Exercise aim ->
Within the entries below, the lines from the one with "At the r²SCAN shifted" through the one with "favourable -1.063 eV" are to be set down exactly, both ends kept.

Dataset extract ->
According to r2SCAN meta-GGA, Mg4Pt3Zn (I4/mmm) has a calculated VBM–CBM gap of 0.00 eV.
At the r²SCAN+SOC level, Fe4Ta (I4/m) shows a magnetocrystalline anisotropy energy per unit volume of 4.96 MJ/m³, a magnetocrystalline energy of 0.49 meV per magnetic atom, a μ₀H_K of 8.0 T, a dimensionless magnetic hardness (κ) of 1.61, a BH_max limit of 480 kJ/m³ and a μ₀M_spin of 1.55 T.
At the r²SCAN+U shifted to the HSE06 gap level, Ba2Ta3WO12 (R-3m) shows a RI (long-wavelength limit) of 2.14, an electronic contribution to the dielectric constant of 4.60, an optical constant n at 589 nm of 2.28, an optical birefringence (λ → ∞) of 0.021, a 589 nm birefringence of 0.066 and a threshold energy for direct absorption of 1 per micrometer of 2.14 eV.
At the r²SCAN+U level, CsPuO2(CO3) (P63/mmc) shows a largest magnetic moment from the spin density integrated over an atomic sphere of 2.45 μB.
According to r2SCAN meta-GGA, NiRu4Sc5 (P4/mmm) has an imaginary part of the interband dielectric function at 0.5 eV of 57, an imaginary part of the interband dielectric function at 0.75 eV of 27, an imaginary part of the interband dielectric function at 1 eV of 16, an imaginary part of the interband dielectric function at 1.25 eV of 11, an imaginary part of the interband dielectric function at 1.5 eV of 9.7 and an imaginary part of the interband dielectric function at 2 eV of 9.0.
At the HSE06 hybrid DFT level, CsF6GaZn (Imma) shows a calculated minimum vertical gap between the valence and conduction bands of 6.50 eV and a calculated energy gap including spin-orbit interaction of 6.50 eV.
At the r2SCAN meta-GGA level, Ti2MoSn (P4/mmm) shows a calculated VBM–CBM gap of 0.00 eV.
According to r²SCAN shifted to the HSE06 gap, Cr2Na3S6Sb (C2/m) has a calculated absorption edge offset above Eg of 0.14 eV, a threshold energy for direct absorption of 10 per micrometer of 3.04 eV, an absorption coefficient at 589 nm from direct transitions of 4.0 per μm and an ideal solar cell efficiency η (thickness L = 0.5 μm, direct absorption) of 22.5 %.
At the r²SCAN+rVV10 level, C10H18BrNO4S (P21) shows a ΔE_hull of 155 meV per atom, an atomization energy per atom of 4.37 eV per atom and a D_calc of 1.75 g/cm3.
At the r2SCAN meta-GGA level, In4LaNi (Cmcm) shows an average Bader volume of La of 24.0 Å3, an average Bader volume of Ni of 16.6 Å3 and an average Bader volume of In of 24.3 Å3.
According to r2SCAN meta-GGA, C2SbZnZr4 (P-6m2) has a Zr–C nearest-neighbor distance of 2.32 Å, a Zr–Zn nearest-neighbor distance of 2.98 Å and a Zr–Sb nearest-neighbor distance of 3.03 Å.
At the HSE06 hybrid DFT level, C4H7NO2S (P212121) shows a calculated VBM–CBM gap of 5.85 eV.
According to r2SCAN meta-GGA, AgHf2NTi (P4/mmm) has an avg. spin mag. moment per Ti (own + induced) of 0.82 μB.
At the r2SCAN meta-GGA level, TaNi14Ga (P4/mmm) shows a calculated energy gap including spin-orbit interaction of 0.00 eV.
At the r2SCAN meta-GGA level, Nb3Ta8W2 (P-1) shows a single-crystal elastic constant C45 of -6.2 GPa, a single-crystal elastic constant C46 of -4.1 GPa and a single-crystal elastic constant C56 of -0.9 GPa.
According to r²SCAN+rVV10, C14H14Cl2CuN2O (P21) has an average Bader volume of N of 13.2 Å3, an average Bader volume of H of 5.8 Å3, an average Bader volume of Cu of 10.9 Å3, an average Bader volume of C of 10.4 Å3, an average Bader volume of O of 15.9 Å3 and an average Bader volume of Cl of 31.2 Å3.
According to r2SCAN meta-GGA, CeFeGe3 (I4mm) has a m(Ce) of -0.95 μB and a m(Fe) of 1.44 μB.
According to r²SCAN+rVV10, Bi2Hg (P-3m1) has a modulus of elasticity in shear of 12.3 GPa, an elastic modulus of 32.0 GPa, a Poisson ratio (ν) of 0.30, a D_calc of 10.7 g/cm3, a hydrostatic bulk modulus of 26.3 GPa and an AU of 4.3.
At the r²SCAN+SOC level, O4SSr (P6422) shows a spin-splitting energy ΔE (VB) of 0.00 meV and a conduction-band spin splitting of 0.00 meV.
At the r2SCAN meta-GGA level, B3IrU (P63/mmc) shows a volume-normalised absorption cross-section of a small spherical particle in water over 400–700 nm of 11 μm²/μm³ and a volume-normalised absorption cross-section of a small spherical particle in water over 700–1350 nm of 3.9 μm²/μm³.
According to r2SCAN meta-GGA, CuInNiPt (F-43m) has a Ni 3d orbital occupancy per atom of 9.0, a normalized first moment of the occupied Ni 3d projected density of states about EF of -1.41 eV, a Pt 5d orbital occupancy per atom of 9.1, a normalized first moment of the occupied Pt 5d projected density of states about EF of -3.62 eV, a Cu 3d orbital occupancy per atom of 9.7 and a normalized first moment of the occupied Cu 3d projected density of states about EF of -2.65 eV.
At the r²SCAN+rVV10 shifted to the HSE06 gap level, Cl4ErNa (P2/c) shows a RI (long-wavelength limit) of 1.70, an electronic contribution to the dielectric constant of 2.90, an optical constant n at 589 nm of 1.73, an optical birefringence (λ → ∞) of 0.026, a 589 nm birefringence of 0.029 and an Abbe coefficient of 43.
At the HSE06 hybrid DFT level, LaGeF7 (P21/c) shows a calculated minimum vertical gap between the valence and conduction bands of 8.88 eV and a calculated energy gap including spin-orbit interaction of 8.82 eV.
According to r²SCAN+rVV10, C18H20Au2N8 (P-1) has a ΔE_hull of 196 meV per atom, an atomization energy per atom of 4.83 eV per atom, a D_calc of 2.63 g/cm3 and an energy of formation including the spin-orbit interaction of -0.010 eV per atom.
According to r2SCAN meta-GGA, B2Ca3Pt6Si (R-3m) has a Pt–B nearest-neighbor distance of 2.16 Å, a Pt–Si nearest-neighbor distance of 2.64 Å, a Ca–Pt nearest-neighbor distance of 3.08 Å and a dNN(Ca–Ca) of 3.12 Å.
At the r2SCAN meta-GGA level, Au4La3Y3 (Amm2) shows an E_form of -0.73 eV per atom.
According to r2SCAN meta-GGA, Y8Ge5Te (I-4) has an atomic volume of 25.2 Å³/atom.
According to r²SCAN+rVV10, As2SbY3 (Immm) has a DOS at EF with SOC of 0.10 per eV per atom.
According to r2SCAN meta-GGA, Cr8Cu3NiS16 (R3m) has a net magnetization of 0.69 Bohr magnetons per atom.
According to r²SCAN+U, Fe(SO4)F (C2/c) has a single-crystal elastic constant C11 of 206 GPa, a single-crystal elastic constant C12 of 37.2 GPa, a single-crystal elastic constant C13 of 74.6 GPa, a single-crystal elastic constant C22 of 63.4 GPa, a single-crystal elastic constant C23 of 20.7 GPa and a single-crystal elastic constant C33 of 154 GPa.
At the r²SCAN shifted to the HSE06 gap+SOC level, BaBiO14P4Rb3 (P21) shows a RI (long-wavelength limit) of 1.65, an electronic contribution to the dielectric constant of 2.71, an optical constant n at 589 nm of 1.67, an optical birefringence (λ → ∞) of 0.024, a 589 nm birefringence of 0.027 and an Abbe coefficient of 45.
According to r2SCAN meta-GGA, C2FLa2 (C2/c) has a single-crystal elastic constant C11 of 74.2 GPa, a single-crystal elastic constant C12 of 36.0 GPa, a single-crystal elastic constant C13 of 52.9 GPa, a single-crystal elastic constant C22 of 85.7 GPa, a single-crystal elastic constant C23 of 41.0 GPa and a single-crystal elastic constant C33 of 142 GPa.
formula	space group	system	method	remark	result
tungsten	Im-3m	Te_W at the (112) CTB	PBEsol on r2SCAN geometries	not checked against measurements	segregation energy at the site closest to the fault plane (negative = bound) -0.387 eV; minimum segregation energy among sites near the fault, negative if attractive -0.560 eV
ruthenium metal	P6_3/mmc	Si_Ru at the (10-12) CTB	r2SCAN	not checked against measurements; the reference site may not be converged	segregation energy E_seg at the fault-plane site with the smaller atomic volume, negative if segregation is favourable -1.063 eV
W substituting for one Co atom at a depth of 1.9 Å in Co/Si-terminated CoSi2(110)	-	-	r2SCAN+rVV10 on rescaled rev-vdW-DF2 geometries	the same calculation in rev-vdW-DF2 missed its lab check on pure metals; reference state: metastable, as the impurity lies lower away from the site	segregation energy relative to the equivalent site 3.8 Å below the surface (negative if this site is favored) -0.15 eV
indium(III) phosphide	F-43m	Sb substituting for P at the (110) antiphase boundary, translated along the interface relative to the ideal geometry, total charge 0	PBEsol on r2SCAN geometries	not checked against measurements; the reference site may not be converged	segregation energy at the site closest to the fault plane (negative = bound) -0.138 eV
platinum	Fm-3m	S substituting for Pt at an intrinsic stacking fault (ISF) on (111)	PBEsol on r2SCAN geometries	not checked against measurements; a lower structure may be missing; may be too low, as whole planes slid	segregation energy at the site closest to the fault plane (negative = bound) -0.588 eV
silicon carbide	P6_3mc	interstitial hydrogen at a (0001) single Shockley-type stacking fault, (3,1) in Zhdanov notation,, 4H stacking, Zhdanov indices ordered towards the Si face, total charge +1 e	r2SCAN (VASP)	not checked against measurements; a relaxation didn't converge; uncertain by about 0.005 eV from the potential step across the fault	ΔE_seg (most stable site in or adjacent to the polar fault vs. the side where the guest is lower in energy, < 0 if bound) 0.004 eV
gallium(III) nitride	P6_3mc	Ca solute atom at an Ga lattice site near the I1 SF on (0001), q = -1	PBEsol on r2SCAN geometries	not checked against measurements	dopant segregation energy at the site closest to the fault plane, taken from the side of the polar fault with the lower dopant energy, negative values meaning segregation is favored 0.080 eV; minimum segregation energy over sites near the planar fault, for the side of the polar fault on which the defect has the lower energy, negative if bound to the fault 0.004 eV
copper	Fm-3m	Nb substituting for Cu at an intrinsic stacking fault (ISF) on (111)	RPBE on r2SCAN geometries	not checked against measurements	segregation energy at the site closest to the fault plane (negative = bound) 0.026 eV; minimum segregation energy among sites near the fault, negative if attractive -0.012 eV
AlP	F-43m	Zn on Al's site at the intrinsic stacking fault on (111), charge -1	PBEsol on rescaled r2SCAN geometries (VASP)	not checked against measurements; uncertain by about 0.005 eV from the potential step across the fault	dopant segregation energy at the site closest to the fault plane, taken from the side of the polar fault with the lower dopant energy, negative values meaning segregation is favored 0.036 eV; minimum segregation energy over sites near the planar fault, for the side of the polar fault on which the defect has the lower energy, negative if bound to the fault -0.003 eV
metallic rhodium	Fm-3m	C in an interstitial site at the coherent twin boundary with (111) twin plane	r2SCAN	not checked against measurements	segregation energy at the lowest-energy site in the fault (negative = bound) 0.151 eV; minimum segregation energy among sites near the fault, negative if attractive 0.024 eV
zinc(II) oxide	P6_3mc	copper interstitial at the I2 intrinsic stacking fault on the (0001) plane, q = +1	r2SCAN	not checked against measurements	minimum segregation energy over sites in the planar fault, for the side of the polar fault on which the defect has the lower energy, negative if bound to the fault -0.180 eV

Solution to this problem ->
At the r²SCAN shifted to the HSE06 gap+SOC level, BaBiO14P4Rb3 (P21) shows a RI (long-wavelength limit) of 1.65, an electronic contribution to the dielectric constant of 2.71, an optical constant n at 589 nm of 1.67, an optical birefringence (λ → ∞) of 0.024, a 589 nm birefringence of 0.027 and an Abbe coefficient of 45.
According to r2SCAN meta-GGA, C2FLa2 (C2/c) has a single-crystal elastic constant C11 of 74.2 GPa, a single-crystal elastic constant C12 of 36.0 GPa, a single-crystal elastic constant C13 of 52.9 GPa, a single-crystal elastic constant C22 of 85.7 GPa, a single-crystal elastic constant C23 of 41.0 GPa and a single-crystal elastic constant C33 of 142 GPa.
formula	space group	system	method	remark	result
tungsten	Im-3m	Te_W at the (112) CTB	PBEsol on r2SCAN geometries	not checked against measurements	segregation energy at the site closest to the fault plane (negative = bound) -0.387 eV; minimum segregation energy among sites near the fault, negative if attractive -0.560 eV
ruthenium metal	P6_3/mmc	Si_Ru at the (10-12) CTB	r2SCAN	not checked against measurements; the reference site may not be converged	segregation energy E_seg at the fault-plane site with the smaller atomic volume, negative if segregation is favourable -1.063 eV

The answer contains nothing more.